Give again, exactly as they appear, only the lines from the one containing "ratio = 0.37 (annealed)" through the last line of the material below.
Top of DATA EXCERPTS
Formula	Space group	Theory	Result	experimental value
Al₄Sb₂AsP	P4̄2m	DFT-PBE	elastic constant C13 43.60 GPa; elastic constant C33 92.59 GPa; elastic constant C44 43.63 GPa; Poisson's ratio (Hill average) 0.257; Vickers hardness (empirical estimate) 5.252 GPa; longitudinal speed of sound in a polycrystal 5.393 km/s	-
TaTiCN	P4/mmm	DFT-PBE	elastic constant C13 126.8 GPa; elastic constant C33 655.8 GPa; elastic constant C44 164.7 GPa; Drude plasma energy (mean over directions) 7.462 eV; Drude plasma energy (in the basal plane) 7.522 eV; Drude plasma energy (along c) 7.340 eV	-
GaScAu₂S₄	P3̄m1	r2SCAN+D3(BJ)	elastic constant C13 58.54 GPa; elastic constant C33 309.5 GPa; elastic constant C44 6.93 GPa; Poisson's ratio (Hill average) 0.371; longitudinal speed of sound in a polycrystal 4.139 km/s; transverse speed of sound in a polycrystal 1.874 km/s	-
NbTaC	P3m1	DFT-PBE	elastic constant C13 130.2 GPa; elastic constant C33 459.5 GPa; elastic constant C44 105.6 GPa; resistivity times mean free path, ρλ (in the basal plane) 26.83 10⁻¹⁶ Ω m²; Poisson's ratio (Hill average) 0.279; longitudinal speed of sound in a polycrystal 6.010 km/s	-
Bi₂Mg₂Ca	P3̄m1	DFT-PBE	elastic constant C13 18.98 GPa; elastic constant C33 59.62 GPa; elastic constant C44 23.24 GPa; Poisson's ratio (Hill average) 0.238; longitudinal speed of sound in a polycrystal 3.447 km/s; transverse speed of sound in a polycrystal 2.020 km/s	-
Mg3S2Te	P3m1	DFT (LDA)	elastic constant C13 34.63 GPa; elastic constant C33 86.12 GPa; elastic constant C44 11.99 GPa; Poisson's ratio (Hill average) 0.361; longitudinal speed of sound in a polycrystal 4.975 km/s; transverse speed of sound in a polycrystal 2.321 km/s	-
MoSeTe	R3m	DFT (LDA)	elastic constant C13 18.94 GPa; elastic constant C33 47.33 GPa; elastic constant C44 20.90 GPa	-
Pd₂GeSi	P4/mmm	DFT-PBE	elastic constant C13 126.1 GPa; elastic constant C33 163.1 GPa; elastic constant C44 26.55 GPa; Poisson's ratio (Hill average) 0.424; longitudinal speed of sound in a polycrystal 4.413 km/s; transverse speed of sound in a polycrystal 1.600 km/s	-
Al₆SbAs₅	P3m1	DFT (LDA)	elastic constant C13 37.64 GPa; elastic constant C33 139.5 GPa; elastic constant C44 33.49 GPa	-
AlGa₂InO₆	R3	DFT-PBEsol	elastic constant C13 114.9 GPa; elastic constant C33 307.9 GPa; elastic constant C44 80.20 GPa; Poisson's ratio (Hill average) 0.300; longitudinal speed of sound in a polycrystal 7.242 km/s; transverse speed of sound in a polycrystal 3.872 km/s	-
Al₃SbPAs	P3m1	DFT-PBE	elastic constant C13 32.06 GPa; elastic constant C33 130.3 GPa; elastic constant C44 32.28 GPa; Poisson's ratio (Hill average) 0.256; Vickers hardness (empirical estimate) 5.578 GPa; longitudinal speed of sound in a polycrystal 5.702 km/s	-
Zn₃BeS₄	P3m1	DFT-PBEsol	elastic constant C13 47.78 GPa; elastic constant C33 169.7 GPa; elastic constant C44 32.16 GPa; Poisson's ratio (Hill average) 0.301; longitudinal speed of sound in a polycrystal 5.863 km/s; transverse speed of sound in a polycrystal 3.129 km/s	-
InCdScO₄	R3m	DFT-PBEsol	elastic constant C13 96.50 GPa; elastic constant C33 234.3 GPa; elastic constant C44 25.86 GPa; Poisson's ratio (Hill average) 0.386; longitudinal speed of sound in a polycrystal 5.783 km/s; transverse speed of sound in a polycrystal 2.494 km/s	-
NaCaLaCl6	P312	DFT-PBE	elastic constant C13 19.41 GPa; elastic constant C33 31.39 GPa; elastic constant C44 15.42 GPa	-
La2YAl3O9	P-3m1	r2SCAN+D3(BJ)-ATM	elastic constant C13 104.6 GPa; elastic constant C33 443.5 GPa; elastic constant C44 130.1 GPa; Poisson's ratio (Hill average) 0.227; longitudinal speed of sound in a polycrystal 8.137 km/s; transverse speed of sound in a polycrystal 4.836 km/s	-
SnTi₂PbO₆	P4mm	DFT-PBEsol	elastic constant C13 66.00 GPa; elastic constant C33 47.01 GPa; elastic constant C44 41.57 GPa; Poisson's ratio (Hill average) 0.268; longitudinal speed of sound in a polycrystal 4.348 km/s; transverse speed of sound in a polycrystal 2.447 km/s	-
Ga₅P₂As₂Sb	I4̄m2	DFT-PBEsol	elastic constant C13 50.13 GPa; elastic constant C33 111.1 GPa; elastic constant C44 53.35 GPa	-
hcp Ag	P63/mmc	BLYP	elastic constant C13 54.63 GPa; elastic constant C33 126.9 GPa; elastic constant C44 19.66 GPa; Poisson's ratio (Hill average) 0.377; longitudinal speed of sound in a polycrystal 3.374 km/s; transverse speed of sound in a polycrystal 1.498 km/s	Ag (Fm-3m): longitudinal speed of sound = 3700 m/s (298 K, approximate typical value), transverse speed of sound = 1.6 km/s (0.99 fine); Ag (fcc, Fm-3m): Poisson's ratio = 0.37 (annealed)
CdZn4SSe4	R3m	DFT-PBE	elastic constant C13 36.13 GPa; elastic constant C33 98.18 GPa; elastic constant C44 16.51 GPa; Poisson's ratio (Hill average) 0.337; longitudinal speed of sound in a polycrystal 4.065 km/s; transverse speed of sound in a polycrystal 2.017 km/s	-
CoFe₆Mn	P4/mmm	DFT-PBE	elastic constant C13 154.7 GPa; elastic constant C33 280.5 GPa; elastic constant C44 129.2 GPa; largest spin moment on one atom 2.347 μB; Poisson's ratio (Hill average) 0.290; longitudinal speed of sound in a polycrystal 6.259 km/s	-
Al₃As₂Sb	I4̄m2	DFT (LDA)	elastic constant C13 49.63 GPa; elastic constant C33 101.0 GPa; elastic constant C44 48.78 GPa; Poisson's ratio (Hill average) 0.260; Vickers hardness (empirical estimate) 5.801 GPa; longitudinal speed of sound in a polycrystal 5.426 km/s	-
Ga₄TeSe₂S	P3m1	PBE+D3(BJ)	elastic constant C13 10.81 GPa; elastic constant C33 40.27 GPa; elastic constant C44 9.87 GPa; Poisson's ratio (Hill average) 0.246	-
Sr₂RbAsBr₂	P6̄m2	DFT-PBEsol	elastic constant C13 11.86 GPa; elastic constant C33 49.91 GPa; elastic constant C44 12.99 GPa; Poisson's ratio (Hill average) 0.271; longitudinal speed of sound in a polycrystal 3.288 km/s; transverse speed of sound in a polycrystal 1.843 km/s	-
HgZnSSe	R3m	RPBE	elastic constant C13 37.17 GPa; elastic constant C33 93.61 GPa; elastic constant C44 16.10 GPa	-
Bottom of DATA EXCERPTS
_WRITTEN RESPONSE_:
hcp Ag	P63/mmc	BLYP	elastic constant C13 54.63 GPa; elastic constant C33 126.9 GPa; elastic constant C44 19.66 GPa; Poisson's ratio (Hill average) 0.377; longitudinal speed of sound in a polycrystal 3.374 km/s; transverse speed of sound in a polycrystal 1.498 km/s	Ag (Fm-3m): longitudinal speed of sound = 3700 m/s (298 K, approximate typical value), transverse speed of sound = 1.6 km/s (0.99 fine); Ag (fcc, Fm-3m): Poisson's ratio = 0.37 (annealed)
CdZn4SSe4	R3m	DFT-PBE	elastic constant C13 36.13 GPa; elastic constant C33 98.18 GPa; elastic constant C44 16.51 GPa; Poisson's ratio (Hill average) 0.337; longitudinal speed of sound in a polycrystal 4.065 km/s; transverse speed of sound in a polycrystal 2.017 km/s	-
CoFe₆Mn	P4/mmm	DFT-PBE	elastic constant C13 154.7 GPa; elastic constant C33 280.5 GPa; elastic constant C44 129.2 GPa; largest spin moment on one atom 2.347 μB; Poisson's ratio (Hill average) 0.290; longitudinal speed of sound in a polycrystal 6.259 km/s	-
Al₃As₂Sb	I4̄m2	DFT (LDA)	elastic constant C13 49.63 GPa; elastic constant C33 101.0 GPa; elastic constant C44 48.78 GPa; Poisson's ratio (Hill average) 0.260; Vickers hardness (empirical estimate) 5.801 GPa; longitudinal speed of sound in a polycrystal 5.426 km/s	-
Ga₄TeSe₂S	P3m1	PBE+D3(BJ)	elastic constant C13 10.81 GPa; elastic constant C33 40.27 GPa; elastic constant C44 9.87 GPa; Poisson's ratio (Hill average) 0.246	-
Sr₂RbAsBr₂	P6̄m2	DFT-PBEsol	elastic constant C13 11.86 GPa; elastic constant C33 49.91 GPa; elastic constant C44 12.99 GPa; Poisson's ratio (Hill average) 0.271; longitudinal speed of sound in a polycrystal 3.288 km/s; transverse speed of sound in a polycrystal 1.843 km/s	-
HgZnSSe	R3m	RPBE	elastic constant C13 37.17 GPa; elastic constant C33 93.61 GPa; elastic constant C44 16.10 GPa	-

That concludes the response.